* Required action
Your answer must hold only the lines below from the line containing "At the ML-predicted r²SCAN+rVV10 level, Pbcn" through the line containing "At the ML-predicted r²SCAN+rVV10 level, Pb(100)/TaMoN(001)", each reproduced exactly.
= = = = =
Surrogate-model predictions

According to ML-predicted r²SCAN+rVV10, cubic TaN(100)/OsAl$_{2}$(101) (remark: this method failed a lab check: work of separation) has a work of interfacial separation of 3.41 J m-2.

At the ML-predicted r²SCAN+rVV10 level, LaSF(101)/Ba$_{2}$MgWO$_{6}$(100) shows a work of interfacial separation of 1.09 J m-2.

At the ML-predicted r²SCAN+rVV10 level, CoSn(10$\bar{1}$0)/Y$_{5}$Si$_{3}$(10$\bar{1}$0) shows a work of interfacial separation of 2.79 J m-2.

At the ML-predicted r²SCAN+rVV10 level, Pbcn W2C(010) on I-42d CuGaSe2(101) (remark: this method failed a lab check: work of separation) shows a work of interfacial separation of 2.41 J m-2.

At the ML-predicted r²SCAN+rVV10 level, Pb(100)/TaMoN(001) shows a work of interfacial separation of 1.13 J m-2.

At the ML-predicted r²SCAN+rVV10 level, Fm-3m Li2S(110) on Pnnm OsAs2(010) shows a work of interfacial separation of 1.05 J m-2.

According to ML-predicted r²SCAN+rVV10, Fm-3m YB12(100) on P-3m1 AgScSe2(10-14) (remark: this method failed a lab check: work of separation) has a work of interfacial separation of 1.13 J m-2.

According to ML-predicted r²SCAN+rVV10, Pt3Sn(111) on Mo-ended Mo3Si(001) (A15 structure) (remark: this method has passed no lab check, and failed one on pairs that react) has a work of separation (WoS) of 3.6 J m-2.

At the ML-predicted r²SCAN+rVV10 level, P63/mmc Li3P(10-10) on P-3m1 SnSe2(0001) shows a work of interfacial separation of 0.38 J m-2.

At the ML-predicted r²SCAN+rVV10 level, Pd$_{3}$S(111)/SnO$_{2}$(100) (remark: this method failed a lab check: work of separation) shows a work of interfacial separation of 1.15 J m-2.

According to ML-predicted r²SCAN+rVV10, ZrMo$_{2}$(111)/CoSi$_{2}$(110) has a work of interfacial separation of 4.57 J m-2.

At the ML-predicted r²SCAN+rVV10 level, Al(001) on top of NbSi$_{2}$(11$\bar{2}$1) (remark: this method has passed no lab check, and failed one on pairs that react) shows a work of separation (WoS) of 2.58 J m-2.

At the ML-predicted r²SCAN+rVV10 level, GaF$_{3}$(10$\bar{1}$4)/Al$_{2}$TiO$_{5}$(010) shows a work of interfacial separation of 1.48 J m-2.

According to ML-predicted r²SCAN+rVV10, Pm-3m HoTl(110) on Fm-3m ThN(100) has a work of interfacial separation of 1.85 J m-2.

At the ML-predicted r²SCAN+rVV10 level, MoP(10$\bar{1}$1)/TaRu(111) shows a work of interfacial separation of 4.26 J m-2.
= = = = =
* Solution to this task
At the ML-predicted r²SCAN+rVV10 level, Pbcn W2C(010) on I-42d CuGaSe2(101) (remark: this method failed a lab check: work of separation) shows a work of interfacial separation of 2.41 J m-2.

At the ML-predicted r²SCAN+rVV10 level, Pb(100)/TaMoN(001) shows a work of interfacial separation of 1.13 J m-2.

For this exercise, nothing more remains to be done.